**Work to be completed**
The answer is one number: how many lines in the data below hold "Pbcn".

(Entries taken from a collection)
>>>>

Approximate values from a learned model for possibly hypothetical materials (not calculations).

ML-r²SCAN run on Ga3Mg13Ni2Pt6 (P3m1) finished: predicted energy gap = 0.00 eV
ML-r2SCAN+rVV10 run on AgBiMg (F-43m) finished: predicted energy gap = 0.00 eV
ML-r2SCAN+rVV10 run on Ga4SeS5 (P3m1) finished: predicted energy gap = 1.38 eV
ML-r²SCAN run on Cs2Cr2S7 (P-3m1) finished: predicted energy gap = 0.32 eV
ML-r2SCAN+U run on AsCrGd2O7 (Imma) finished: predicted energy gap = 1.91 eV
ML-r²SCAN run on Sr2(BO3)Cl (P-3m1) finished: predicted energy gap = 4.34 eV
ML-r²SCAN run on Cu2Ga4La3 (C2/m) finished: predicted energy gap = 0.00 eV
ML-r²SCAN run on InMg2Ni (P4/mmm) finished: predicted energy gap = 0.00 eV
ML-r²SCAN run on V12Pb3Ge (Pmmm) finished: predicted energy gap = 0.00 eV
ML-r²SCAN run on Cr2Ga4Zr (Pm-3m) finished: predicted energy gap = 0.00 eV
ML-r²SCAN run on Mn2Pd6Au (Fmmm) finished: predicted energy gap = 0.00 eV
ML-r2SCAN+rVV10 run on F8Pd2Sb (C2/m) finished: predicted energy gap = 0.00 eV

Task: estimate the ML-r2SCAN+rVV10 with HSE06 band edges result for cubic zinc sulfide (111)A on silver(III) oxide (110).
Answer: valence-band offset (film minus the substrate) 0.56 eV

Q: What does ML-r2SCAN+rVV10 with HSE06 band edges give for Pmc21 AlGaN2(010) [wurtzite (10-10)] on P42/nmc HfO2(001)?
A: The valence-band offset (film minus the substrate) is 1.89 eV.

Compound, Symmetry, Case, Method, Remark, Result
Cs3KSnO4, No. 9, Cs_Sn center, ML-HSE06 hybrid DFT, further charges may be stable, (+/0) level relative to the valence band maximum 1.3 eV
ordered Sr0.5Ca0.5Ag, No. 123, "Sr_Ag–Ag_Sr double antisite, charge: 0", ML-r2SCAN meta-GGA, -, E_f (close antisite pair) 1.7 eV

A fitted model's guesses for materials that may not exist (not simulated directly):

We ran ML-r²SCAN with HSE06 band edges on a vacancy on the Si sublattice in tetragonal Ca2GeSiP4 (I-4) (remark: further charges may be stable) and found that its (+/0) donor level above the valence band is 0.6 eV. We ran ML-DFT-HSE06 on S on As's site in FeSi4As4 (P1) (remark: further charges may be stable) and found that its (+/0) donor level above the valence band is 1.7 eV. When a H interstitial defect in hexagonal yttrium oxide (P6122) is calculated with ML-r²SCAN with HSE06 band edges (remark: further charges may be stable), the (+/0) donor level above the valence band is 3.5 eV. We ran ML-r²SCAN+rVV10 with HSE06 band edges on S-site Cl in orthorhombic Ba2TiS4 (Pnma) (remark: further charges may be stable) and found that its (+/0) donor level above the valence band is 2.4 eV. When P-site Se in hexagonal SrCaP2 (P-62m) is calculated with ML-DFT-HSE06 (remark: further charges may be stable), the (+/0) donor level above the valence band is 0.2 eV. When interstitial Ba in orthorhombic BaMg2S3 (Cmcm) is calculated with ML-DFT-HSE06 (remark: further charges may be stable), the (+/0) donor level above the valence band is 3.2 eV. We ran ML-r²SCAN with HSE06 band edges on Ga on Mg's site in Cu2MgO4 (I41/a) (remark: further charges may be stable) and found that its (+/0) donor level above the valence band is 2.0 eV. We ran ML-r²SCAN with HSE06 band edges on interstitial Lu in tetragonal Lu2Zn2O5 (I41/a) (remark: further charges may be stable) and found that its (+/0) donor level above the valence band is 4.1 eV. We ran ML-DFT-HSE06 on P-site C in orthorhombic Sr3AlP3 (Cmce) (remark: further charges may be stable) and found that its (+/0) donor level above the valence band is 0.3 eV. We ran ML-DFT-HSE06 on interstitial H in MgHfO3 (Pnma) (remark: further charges may be stable) and found that its (+/0) donor level above the valence band is 4.7 eV. When Hf-site Ti in rhombohedral CaBi2HfO6 (R3) is calculated with ML-r²SCAN with HSE06 band edges (remark: further charges may be stable), the (+/0) donor level above the valence band is 0.7 eV. When interstitial Ti in NASICON-type calcium titanium phosphate is calculated with ML-DD-RSH-CAM (remark: further charges may be stable), the (+/0) donor level above the valence band is 6.1 eV.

# Neural-network predictions (not first-principles results)

Crystal	Method	Remark	Electron barrier [eV]
C2/m CuAl(112̄)/Pnma LaYO₃(001) interface	ML-r2SCAN+rVV10 with HSE06 band edges	this method failed a lab check	2.60
Pm3̄m HoTl(110)/P4mm PbTiO₃(210) interface	ML-r2SCAN+rVV10 with HSE06 band edges	this method failed a lab check; 4f levels left out	0.25
Fm3̄m Ag(111)/P4₁2₁2 MgAs₄(100) interface	ML-r2SCAN+rVV10 with HSE06 band edges	this method failed a lab check	0.81
P6₃/mmc Pr(0001)/C2/c Ta₂O₅(110) interface	ML-r2SCAN+rVV10 with HSE06 band edges	this method failed a lab check; 4f levels left out	0.41
P6₃/mmc Ti₂AlC(0001)/P4mm BaTiO₃(100) interface	ML-r2SCAN+rVV10 with HSE06 band edges	this method failed a lab check	0.06
Fm3̄m TbTe(100)/Aea2 Si₂CN₄(100) interface	ML-r2SCAN+rVV10 with HSE06 band edges	this method failed a lab check; 4f levels left out	2.58
I4/mcm CuAl2(211) on Im-3 IrAs3(110)	ML-r2SCAN+rVV10 with HSE06 band edges	this method failed a lab check	0.97
I4/mcm TiSb₂(110)/P4₂/nmc HfO₂(001) interface	ML-r2SCAN+rVV10 with HSE06 band edges	this method failed a lab check	1.53
Fddd TiSi₂(111)/R3̄m TlBiS₂(101̄4) interface	ML-r2SCAN+rVV10 with HSE06 band edges	this method failed a lab check	-0.29
Fm3̄m Au(100)/P3̄1m Li₂ZrF₆(101̄1) interface	ML-r2SCAN+rVV10 with HSE06 band edges	this method failed a lab check	2.05
P6̄2m TaN(112̄0)/F4̄3m ZnTe(110) interface	ML-r2SCAN+rVV10 with HSE06 band edges	this method failed a lab check	1.72
C2/m NbTe₂(201̄)/I4̄2m Ag₂ZnSnS₄(001) interface	ML-r2SCAN+rVV10 with HSE06 band edges	this method failed a lab check	0.83
P6/mmm YB₂(101̄1)/Pnma PrScO₃(101) interface	ML-r2SCAN+rVV10 with HSE06 band edges	this method failed a lab check; 4f levels left out	1.89
Pnma PtSi(100)/I4₁22 CdAs₂(100) interface	ML-r2SCAN+rVV10 with HSE06 band edges	this method failed a lab check	0.24
Fm-3m Cu(110) on P6322 CaTa4O11(11-20)	ML-r2SCAN+rVV10 with HSE06 band edges	this method failed a lab check	1.27
I4/m Ti₅Se₄(100)/Fm3̄m GeTe(100) interface, lattice match 2	ML-r2SCAN+rVV10 with HSE06 band edges	this method failed a lab check	0.16
P6̄2m TaN(112̄0)/P3̄m1 CaCd₂P₂(0001) interface	ML-r2SCAN+rVV10 with HSE06 band edges	this method failed a lab check	1.62
P3̄m1 Sb₂Te(0001)/Fd3̄m Si(100) interface	ML-r2SCAN+rVV10 with HSE06 band edges	this method failed a lab check	0.48
P6₃/mmc MnAs(101̄1)/Pnma SrZnO₂(101) interface	ML-r2SCAN+rVV10 with HSE06 band edges	this method failed a lab check	0.78
Fd-3m PrMg2(100) on P-421m BaS3(100)	ML-r2SCAN+rVV10 with HSE06 band edges	this method failed a lab check; 4f levels left out	0.81
Cmcm BaPd(010)/Fm3̄m NaCl(100) interface	ML-r2SCAN+rVV10 with HSE06 band edges	this method failed a lab check	0.97
Cmcm YSi(111) on R3m InSe(0001)	ML-r2SCAN+rVV10 with HSE06 band edges	this method failed a lab check	-0.04
P6̄m2 ZrTe(101̄1)/C2/c Y₂MoO₆(010) interface	ML-r2SCAN+rVV10 with HSE06 band edges	this method failed a lab check	0.24
Fm3̄m Au(110)/P6₃/mmc TlInS₂(101̄0) interface	ML-r2SCAN+rVV10 with HSE06 band edges	this method failed a lab check	0.16
P42/n Zr3Si(100) on P63/mmc BN(0001)	ML-r2SCAN+rVV10 with HSE06 band edges	this method failed a lab check	1.64
Cmcm CaAg(010) on R-3m PbFeO2(01-12)	ML-r2SCAN+rVV10 with HSE06 band edges	this method failed a lab check	0.32
P6₃/mmc Hf(101̄0)/I4̄2d CuBS₂(101) interface	ML-r2SCAN+rVV10 with HSE06 band edges	this method failed a lab check	1.25
Pbcn W₂C(010)/P3̄m1 Pr₂O₂Se(0001) interface, lattice match 2	ML-r2SCAN+rVV10 with HSE06 band edges	this method failed a lab check; 4f levels left out	0.90
Pm3̄m ScAl₃(111)/Pbcn BiVO₄(010) interface	ML-r2SCAN+rVV10 with HSE06 band edges	this method failed a lab check	0.35
P2₁3 RhSi(100)/Fm3̄m BaF₂(111) interface	ML-r2SCAN+rVV10 with HSE06 band edges	this method failed a lab check	2.94
F4̄3m NiMnSb(111)/I4/mcm CsN₃(110) interface	ML-r2SCAN+rVV10 with HSE06 band edges	this method failed a lab check	2.42
Pnma Ni2Si(001) on Pm-3m SrZrO3(110)	ML-r2SCAN+rVV10 with HSE06 band edges	this method failed a lab check	1.16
According to ML-r²SCAN, cadmium metaniobate (CdNb2O6) (P3) has a bulk modulus of 137 GPa. According to ML-HSE06 + SOC, In0.5625Al0.4375P/In0.4375Ga0.5625As on InP(001) (remark: this method failed a lab check) has an electron barrier from the first layer into the second of -0.69 eV. At the ML-r²SCAN level, La2ZrGe2B2Rh2 (I4/mmm) shows a plasma frequency of 2.96 eV. According to ML-r2SCAN+rVV10, the SiO2 (100) (P4_12_12)/Ca2Sn (100) interface (remark: this method failed a lab check) has a work of separation of 2.85 J/m².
Approximate values from a learned model for materials that may not exist

## glassy Ga₁₈Ge₂₃S₅₉
ML-r2SCAN+D3 results
remark: a learned potential made the glass
predicted band gap excluding tail states: 2.2 eV

## PtS₂ monolayer supported on TaC(100)
ML-r2SCAN+rVV10 with HSE06 band edges results
remark: this method failed a lab check
n-type Schottky barrier: 0.7 eV

## orthorhombic LaCuAsP (Imm2, no. 44)
ML-DFT-r2SCAN results
ΔH_f: -1.0 eV/atom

<<<<

**Response**
2